▸ Task goal: Scan the listing below. Return every line containing the string "Pnma".

+++ Information provided

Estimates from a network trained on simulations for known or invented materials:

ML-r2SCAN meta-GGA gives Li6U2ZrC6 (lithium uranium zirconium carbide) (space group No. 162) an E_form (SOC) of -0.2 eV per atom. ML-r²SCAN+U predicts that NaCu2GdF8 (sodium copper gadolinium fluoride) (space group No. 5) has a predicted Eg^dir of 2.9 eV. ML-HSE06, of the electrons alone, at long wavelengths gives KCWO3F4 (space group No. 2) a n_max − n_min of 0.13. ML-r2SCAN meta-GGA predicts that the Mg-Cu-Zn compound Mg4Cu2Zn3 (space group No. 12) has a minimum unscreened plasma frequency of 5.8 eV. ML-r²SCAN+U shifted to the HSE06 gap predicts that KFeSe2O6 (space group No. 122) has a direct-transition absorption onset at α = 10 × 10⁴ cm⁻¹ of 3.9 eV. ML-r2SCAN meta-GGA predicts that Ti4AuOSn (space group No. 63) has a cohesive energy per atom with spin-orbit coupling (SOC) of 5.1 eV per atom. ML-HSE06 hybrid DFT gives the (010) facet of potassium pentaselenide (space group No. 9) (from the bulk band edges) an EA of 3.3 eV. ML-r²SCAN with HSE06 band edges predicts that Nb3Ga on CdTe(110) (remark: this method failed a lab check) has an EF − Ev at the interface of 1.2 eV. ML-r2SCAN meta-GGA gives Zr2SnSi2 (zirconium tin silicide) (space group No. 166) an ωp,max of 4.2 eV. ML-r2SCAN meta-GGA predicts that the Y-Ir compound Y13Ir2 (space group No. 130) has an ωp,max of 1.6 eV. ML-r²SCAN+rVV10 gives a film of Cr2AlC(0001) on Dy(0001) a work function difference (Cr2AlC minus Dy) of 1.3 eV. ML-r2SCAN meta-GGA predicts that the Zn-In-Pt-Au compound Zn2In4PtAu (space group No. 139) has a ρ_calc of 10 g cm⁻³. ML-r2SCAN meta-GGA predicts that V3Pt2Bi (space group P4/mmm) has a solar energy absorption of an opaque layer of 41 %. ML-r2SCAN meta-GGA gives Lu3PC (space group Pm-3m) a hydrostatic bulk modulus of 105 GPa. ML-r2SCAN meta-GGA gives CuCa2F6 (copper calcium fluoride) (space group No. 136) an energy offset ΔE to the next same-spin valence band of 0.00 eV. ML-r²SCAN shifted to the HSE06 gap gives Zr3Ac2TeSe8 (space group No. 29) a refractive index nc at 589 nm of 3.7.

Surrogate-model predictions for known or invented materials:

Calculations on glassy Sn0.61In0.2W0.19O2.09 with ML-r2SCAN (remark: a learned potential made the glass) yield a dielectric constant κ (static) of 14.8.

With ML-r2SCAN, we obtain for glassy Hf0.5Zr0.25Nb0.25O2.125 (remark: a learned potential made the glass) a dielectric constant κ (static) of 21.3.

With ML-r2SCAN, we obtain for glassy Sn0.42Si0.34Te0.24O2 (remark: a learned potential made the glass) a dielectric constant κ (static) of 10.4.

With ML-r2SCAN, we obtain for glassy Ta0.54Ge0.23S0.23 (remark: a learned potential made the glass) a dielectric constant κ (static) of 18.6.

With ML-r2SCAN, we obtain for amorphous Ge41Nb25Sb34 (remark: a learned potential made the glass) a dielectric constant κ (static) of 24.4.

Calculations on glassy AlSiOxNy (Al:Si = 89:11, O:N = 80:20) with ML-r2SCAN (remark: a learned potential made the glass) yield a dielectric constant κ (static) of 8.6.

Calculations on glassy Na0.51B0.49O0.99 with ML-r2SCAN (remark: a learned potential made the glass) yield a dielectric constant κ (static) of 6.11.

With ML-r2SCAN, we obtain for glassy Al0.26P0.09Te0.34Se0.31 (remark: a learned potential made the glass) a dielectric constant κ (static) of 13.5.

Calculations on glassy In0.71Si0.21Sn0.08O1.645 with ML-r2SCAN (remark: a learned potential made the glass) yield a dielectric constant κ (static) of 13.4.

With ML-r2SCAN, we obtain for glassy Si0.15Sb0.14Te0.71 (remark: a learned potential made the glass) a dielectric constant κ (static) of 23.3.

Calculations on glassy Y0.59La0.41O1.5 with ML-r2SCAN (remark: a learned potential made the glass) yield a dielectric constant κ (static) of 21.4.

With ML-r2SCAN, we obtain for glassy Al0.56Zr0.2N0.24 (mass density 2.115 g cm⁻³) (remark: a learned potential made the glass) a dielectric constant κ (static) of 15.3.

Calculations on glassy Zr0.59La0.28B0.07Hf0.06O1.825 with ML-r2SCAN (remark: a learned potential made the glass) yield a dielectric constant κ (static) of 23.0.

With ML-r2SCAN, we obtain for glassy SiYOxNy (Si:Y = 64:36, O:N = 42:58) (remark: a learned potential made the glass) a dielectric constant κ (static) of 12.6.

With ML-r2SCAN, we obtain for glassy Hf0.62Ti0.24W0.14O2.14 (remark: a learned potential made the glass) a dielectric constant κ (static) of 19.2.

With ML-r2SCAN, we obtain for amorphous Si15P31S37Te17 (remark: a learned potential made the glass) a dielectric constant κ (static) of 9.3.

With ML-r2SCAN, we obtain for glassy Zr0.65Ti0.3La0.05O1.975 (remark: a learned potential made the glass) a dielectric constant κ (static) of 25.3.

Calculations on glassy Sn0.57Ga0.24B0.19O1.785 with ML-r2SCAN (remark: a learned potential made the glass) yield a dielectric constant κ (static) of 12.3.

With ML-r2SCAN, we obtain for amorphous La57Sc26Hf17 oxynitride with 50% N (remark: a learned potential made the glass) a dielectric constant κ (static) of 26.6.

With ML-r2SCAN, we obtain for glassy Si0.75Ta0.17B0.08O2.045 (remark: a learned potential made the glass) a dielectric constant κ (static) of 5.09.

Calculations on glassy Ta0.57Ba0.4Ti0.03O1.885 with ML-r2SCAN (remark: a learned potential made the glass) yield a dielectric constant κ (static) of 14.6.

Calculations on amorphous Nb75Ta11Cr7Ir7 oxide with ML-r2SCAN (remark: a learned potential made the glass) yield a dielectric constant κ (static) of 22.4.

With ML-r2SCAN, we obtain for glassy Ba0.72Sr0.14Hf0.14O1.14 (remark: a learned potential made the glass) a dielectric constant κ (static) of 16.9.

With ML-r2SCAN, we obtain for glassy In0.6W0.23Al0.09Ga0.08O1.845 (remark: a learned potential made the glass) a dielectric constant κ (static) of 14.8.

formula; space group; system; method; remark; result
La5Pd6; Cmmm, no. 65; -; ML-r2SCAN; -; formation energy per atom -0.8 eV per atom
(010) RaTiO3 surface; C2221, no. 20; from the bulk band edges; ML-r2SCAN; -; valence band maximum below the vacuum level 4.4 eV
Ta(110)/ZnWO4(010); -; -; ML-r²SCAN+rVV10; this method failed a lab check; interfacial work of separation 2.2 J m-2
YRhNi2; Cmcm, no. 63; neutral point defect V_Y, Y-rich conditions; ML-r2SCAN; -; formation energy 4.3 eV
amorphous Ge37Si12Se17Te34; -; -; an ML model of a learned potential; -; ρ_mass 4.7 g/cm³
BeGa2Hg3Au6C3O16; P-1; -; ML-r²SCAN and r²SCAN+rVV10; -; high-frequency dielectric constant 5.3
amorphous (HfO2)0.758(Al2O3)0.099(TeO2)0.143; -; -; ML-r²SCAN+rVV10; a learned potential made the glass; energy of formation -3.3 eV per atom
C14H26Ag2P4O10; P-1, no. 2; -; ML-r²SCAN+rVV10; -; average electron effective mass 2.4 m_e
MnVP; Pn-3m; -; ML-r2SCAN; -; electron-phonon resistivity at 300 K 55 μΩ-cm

++++++
+++ Information provided

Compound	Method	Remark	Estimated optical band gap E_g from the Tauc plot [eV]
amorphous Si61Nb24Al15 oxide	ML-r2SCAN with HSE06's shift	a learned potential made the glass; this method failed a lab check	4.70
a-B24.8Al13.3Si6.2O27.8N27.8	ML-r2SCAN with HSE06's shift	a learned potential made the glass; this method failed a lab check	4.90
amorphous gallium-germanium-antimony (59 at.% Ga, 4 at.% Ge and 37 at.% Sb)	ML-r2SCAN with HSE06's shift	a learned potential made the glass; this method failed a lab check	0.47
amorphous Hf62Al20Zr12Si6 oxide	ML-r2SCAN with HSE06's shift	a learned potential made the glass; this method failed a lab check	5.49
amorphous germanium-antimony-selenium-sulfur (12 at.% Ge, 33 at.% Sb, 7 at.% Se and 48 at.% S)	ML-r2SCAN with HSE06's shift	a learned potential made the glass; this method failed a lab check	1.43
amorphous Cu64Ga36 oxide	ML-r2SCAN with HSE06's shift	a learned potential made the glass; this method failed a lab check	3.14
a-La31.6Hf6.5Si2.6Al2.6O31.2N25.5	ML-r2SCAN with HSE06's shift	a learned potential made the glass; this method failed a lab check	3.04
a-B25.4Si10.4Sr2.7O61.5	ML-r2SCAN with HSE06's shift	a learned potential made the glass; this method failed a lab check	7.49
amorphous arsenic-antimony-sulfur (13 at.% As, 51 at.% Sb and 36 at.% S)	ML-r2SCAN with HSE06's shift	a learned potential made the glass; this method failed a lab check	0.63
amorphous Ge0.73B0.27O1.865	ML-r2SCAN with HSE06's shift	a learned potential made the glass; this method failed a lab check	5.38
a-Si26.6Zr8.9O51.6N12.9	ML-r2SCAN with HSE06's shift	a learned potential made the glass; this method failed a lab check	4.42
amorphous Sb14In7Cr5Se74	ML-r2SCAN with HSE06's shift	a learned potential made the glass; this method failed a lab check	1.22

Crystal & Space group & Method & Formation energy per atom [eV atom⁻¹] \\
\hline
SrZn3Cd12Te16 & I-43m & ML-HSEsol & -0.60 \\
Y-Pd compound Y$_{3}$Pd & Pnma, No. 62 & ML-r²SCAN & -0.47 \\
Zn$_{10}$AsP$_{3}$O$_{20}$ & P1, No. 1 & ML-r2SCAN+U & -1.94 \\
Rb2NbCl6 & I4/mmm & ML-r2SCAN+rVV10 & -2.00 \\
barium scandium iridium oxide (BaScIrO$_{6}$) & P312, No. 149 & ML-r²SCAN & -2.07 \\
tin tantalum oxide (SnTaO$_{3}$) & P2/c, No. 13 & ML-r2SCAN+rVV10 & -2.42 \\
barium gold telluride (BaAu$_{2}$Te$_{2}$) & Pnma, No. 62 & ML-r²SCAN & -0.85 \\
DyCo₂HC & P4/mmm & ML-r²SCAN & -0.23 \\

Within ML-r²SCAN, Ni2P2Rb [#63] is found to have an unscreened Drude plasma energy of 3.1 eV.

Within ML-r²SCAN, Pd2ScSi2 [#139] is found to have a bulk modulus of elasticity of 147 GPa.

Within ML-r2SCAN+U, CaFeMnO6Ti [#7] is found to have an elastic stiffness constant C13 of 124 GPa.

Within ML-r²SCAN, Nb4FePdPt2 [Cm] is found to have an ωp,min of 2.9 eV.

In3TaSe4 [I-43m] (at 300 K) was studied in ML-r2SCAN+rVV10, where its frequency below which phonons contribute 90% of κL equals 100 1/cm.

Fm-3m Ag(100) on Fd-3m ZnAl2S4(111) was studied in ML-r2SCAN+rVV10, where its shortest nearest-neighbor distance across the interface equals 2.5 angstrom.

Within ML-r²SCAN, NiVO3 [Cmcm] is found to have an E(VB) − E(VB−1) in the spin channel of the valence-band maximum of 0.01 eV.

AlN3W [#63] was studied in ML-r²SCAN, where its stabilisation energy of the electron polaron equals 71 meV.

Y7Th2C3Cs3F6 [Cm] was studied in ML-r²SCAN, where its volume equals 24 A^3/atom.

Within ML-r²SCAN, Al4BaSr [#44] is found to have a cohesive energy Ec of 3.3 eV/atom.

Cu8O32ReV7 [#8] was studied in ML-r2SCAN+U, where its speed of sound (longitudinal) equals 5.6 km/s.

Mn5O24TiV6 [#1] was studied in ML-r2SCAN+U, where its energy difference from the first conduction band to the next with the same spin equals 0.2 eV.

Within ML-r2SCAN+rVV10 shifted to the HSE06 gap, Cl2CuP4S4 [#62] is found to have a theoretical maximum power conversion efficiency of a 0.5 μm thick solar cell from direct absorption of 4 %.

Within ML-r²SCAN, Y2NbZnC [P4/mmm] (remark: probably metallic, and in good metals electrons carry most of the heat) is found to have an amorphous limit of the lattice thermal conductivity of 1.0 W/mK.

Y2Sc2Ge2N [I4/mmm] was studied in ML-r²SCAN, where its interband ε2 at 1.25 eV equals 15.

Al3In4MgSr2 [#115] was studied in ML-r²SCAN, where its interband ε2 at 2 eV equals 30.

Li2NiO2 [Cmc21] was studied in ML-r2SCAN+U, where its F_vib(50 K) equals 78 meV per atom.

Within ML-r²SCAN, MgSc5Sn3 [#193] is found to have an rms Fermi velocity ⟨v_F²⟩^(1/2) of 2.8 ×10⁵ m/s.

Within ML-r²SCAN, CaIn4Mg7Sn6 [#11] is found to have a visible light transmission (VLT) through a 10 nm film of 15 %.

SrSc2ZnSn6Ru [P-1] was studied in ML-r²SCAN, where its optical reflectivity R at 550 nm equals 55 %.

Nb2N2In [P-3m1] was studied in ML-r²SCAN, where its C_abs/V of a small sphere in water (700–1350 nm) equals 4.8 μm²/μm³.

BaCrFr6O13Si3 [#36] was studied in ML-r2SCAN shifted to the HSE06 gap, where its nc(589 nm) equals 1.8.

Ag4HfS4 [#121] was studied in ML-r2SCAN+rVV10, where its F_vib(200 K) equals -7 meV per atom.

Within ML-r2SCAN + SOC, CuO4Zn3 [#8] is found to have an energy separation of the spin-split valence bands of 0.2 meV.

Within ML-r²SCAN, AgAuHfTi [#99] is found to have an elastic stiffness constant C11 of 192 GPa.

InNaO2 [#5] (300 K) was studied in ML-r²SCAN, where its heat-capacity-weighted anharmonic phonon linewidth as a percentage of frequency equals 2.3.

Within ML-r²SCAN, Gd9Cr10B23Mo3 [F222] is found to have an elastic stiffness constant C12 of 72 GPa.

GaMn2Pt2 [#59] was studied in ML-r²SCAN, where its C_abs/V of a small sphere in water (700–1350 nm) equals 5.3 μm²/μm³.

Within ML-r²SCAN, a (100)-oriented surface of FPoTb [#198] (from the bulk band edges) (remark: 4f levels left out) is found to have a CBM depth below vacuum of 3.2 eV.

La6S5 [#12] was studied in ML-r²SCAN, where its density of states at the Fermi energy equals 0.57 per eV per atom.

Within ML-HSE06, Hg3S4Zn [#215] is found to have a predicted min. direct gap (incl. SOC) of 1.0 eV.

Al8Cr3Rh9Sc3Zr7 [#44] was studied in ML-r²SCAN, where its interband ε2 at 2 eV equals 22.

++++++

▸ Result for this task:
Y-Pd compound Y$_{3}$Pd & Pnma, No. 62 & ML-r²SCAN & -0.47 \\
barium gold telluride (BaAu$_{2}$Te$_{2}$) & Pnma, No. 62 & ML-r²SCAN & -0.85 \\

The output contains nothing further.